= AIM OF THE EXERCISE =
Give the number of lines in the data that hold the word "carrier", and nothing else.

= MATERIAL PROVIDED =
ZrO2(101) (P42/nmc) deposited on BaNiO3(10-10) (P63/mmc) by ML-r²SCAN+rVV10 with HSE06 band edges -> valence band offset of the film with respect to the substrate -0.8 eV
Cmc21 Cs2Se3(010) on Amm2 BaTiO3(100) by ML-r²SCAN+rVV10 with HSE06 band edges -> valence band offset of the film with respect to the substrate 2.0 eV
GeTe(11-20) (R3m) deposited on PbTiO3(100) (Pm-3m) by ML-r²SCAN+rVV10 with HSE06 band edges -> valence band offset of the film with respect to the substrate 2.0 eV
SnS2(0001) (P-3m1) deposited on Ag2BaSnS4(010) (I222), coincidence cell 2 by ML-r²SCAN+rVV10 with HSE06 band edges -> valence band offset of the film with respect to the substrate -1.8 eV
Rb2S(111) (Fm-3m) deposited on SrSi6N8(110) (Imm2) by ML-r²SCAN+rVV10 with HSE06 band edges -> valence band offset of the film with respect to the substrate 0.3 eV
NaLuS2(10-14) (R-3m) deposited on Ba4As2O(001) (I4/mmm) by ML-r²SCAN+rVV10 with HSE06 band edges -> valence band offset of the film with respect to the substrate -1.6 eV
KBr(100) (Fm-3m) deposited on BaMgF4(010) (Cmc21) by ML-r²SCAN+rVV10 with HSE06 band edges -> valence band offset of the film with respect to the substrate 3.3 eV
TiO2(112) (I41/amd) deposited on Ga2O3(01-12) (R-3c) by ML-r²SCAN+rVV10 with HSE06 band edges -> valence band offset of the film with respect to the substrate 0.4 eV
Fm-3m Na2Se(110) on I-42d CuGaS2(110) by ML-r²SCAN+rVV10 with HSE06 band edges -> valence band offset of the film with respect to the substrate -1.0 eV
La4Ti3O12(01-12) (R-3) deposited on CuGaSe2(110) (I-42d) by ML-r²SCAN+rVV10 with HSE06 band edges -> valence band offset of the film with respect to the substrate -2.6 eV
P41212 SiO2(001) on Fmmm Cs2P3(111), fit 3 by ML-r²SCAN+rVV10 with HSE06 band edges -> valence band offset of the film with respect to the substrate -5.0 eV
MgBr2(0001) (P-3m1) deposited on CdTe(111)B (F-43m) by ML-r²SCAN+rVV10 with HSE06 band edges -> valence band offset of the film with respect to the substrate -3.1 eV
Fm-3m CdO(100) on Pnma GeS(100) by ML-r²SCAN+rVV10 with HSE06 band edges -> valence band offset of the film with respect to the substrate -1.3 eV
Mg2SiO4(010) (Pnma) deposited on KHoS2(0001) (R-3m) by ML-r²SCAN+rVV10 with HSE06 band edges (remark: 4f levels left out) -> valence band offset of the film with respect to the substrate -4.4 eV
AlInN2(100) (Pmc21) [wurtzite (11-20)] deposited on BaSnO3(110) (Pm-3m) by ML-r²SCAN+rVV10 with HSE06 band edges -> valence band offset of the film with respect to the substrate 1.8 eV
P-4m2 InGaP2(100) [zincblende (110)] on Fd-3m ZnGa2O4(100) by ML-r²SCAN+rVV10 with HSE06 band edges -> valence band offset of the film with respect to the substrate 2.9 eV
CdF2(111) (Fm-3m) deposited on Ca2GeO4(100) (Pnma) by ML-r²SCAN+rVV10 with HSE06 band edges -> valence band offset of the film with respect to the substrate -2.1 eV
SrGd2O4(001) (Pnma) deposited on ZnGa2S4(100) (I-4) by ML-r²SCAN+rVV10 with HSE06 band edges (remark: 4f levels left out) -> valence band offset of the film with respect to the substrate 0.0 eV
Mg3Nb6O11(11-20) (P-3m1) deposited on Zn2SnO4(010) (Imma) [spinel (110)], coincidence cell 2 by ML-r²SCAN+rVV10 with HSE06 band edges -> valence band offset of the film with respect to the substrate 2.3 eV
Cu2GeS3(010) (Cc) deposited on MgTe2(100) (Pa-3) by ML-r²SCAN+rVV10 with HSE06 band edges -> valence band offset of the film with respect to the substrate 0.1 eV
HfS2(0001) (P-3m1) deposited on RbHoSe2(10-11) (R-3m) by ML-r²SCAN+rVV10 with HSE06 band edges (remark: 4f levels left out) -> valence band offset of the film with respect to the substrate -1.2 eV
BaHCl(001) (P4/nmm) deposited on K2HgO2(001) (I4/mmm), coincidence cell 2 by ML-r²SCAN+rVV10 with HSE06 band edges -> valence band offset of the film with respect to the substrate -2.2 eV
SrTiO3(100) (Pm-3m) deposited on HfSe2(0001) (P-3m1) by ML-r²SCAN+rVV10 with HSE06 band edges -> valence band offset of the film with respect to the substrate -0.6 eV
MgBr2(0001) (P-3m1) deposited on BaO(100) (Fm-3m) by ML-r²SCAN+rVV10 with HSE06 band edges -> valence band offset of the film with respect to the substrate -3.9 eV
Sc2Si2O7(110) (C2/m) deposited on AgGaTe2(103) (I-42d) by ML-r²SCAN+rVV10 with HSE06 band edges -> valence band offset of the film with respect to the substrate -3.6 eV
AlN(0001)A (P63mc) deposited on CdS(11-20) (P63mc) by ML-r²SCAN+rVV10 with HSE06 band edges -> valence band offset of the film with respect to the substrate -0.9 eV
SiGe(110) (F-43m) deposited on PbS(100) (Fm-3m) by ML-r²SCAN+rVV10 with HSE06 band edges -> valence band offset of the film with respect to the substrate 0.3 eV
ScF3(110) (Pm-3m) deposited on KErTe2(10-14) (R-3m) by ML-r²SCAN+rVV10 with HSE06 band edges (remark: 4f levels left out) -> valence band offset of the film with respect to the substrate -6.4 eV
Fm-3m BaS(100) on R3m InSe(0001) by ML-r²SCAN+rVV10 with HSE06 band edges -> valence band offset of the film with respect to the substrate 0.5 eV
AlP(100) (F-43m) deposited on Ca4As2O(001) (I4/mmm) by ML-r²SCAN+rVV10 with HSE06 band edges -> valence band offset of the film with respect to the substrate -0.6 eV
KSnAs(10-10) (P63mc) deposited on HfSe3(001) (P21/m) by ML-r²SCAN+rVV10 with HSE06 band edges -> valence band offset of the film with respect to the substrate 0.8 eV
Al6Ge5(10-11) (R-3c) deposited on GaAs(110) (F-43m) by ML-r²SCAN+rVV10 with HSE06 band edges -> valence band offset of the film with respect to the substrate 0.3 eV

...

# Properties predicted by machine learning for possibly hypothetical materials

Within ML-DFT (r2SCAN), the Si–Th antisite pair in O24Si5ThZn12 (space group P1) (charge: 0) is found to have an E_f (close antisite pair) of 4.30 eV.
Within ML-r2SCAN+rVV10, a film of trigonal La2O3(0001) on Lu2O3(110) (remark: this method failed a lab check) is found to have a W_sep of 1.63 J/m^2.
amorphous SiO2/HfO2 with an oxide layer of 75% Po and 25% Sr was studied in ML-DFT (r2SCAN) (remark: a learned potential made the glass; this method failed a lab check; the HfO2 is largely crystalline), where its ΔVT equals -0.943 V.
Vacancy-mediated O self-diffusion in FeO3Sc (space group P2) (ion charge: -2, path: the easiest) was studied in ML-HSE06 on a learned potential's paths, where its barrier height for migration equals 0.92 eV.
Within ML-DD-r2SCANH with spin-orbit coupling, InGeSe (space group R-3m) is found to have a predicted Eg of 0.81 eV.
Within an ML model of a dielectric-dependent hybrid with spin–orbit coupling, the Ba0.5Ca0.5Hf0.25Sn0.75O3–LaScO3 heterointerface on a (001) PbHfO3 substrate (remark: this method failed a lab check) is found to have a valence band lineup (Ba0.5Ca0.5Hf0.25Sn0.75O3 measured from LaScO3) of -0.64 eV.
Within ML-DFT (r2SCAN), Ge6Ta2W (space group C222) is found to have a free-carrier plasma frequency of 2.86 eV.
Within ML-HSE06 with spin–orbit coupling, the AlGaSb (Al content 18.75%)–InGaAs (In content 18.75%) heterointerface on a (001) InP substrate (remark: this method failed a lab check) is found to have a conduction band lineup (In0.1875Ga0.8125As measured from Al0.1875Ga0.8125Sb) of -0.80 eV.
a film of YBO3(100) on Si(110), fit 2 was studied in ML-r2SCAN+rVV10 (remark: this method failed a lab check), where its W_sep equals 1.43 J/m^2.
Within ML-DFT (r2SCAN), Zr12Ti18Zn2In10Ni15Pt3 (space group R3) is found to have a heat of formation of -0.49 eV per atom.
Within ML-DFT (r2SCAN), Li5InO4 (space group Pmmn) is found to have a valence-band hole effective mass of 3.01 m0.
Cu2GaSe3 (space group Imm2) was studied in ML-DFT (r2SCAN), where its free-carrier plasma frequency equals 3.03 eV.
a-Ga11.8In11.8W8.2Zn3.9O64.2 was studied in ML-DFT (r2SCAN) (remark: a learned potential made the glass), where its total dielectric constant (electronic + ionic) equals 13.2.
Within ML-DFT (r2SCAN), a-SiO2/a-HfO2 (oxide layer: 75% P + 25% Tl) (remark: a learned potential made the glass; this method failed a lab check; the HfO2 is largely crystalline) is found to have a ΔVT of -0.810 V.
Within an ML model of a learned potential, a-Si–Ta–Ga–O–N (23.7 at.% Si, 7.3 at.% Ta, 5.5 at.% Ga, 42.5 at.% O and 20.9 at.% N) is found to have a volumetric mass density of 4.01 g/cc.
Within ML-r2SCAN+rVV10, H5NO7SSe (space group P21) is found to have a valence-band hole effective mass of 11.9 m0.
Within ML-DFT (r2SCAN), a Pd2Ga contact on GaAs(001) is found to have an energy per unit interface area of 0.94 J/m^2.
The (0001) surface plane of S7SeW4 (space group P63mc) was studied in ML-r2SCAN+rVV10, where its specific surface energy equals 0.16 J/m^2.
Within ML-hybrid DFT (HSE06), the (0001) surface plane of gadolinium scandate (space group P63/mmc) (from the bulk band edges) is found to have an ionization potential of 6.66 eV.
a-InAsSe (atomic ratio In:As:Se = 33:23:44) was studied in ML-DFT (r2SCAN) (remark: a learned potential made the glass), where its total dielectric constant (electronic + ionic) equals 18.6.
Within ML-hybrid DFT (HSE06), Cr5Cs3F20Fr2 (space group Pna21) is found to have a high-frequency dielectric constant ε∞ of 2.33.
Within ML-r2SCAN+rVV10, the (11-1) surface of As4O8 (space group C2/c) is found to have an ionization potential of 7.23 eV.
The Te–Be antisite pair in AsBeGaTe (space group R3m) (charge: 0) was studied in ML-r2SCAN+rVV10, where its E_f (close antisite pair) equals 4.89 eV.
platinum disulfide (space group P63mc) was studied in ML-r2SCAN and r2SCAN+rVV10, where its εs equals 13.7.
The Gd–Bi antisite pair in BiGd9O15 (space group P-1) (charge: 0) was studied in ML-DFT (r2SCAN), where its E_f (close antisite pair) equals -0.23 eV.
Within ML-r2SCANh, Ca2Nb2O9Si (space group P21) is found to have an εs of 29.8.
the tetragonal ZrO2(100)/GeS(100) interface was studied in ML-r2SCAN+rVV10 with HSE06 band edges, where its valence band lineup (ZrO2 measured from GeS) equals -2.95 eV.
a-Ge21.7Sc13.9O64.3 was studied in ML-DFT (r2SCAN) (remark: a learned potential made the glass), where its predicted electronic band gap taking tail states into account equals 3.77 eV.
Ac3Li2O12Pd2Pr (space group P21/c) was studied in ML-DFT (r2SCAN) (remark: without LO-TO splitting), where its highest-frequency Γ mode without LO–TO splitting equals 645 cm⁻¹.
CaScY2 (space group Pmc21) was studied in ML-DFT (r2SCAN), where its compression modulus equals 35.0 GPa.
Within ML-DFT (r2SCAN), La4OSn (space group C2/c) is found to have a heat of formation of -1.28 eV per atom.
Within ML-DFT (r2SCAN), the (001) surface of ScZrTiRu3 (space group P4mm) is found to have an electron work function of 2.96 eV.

= RESPONSE AREA =
2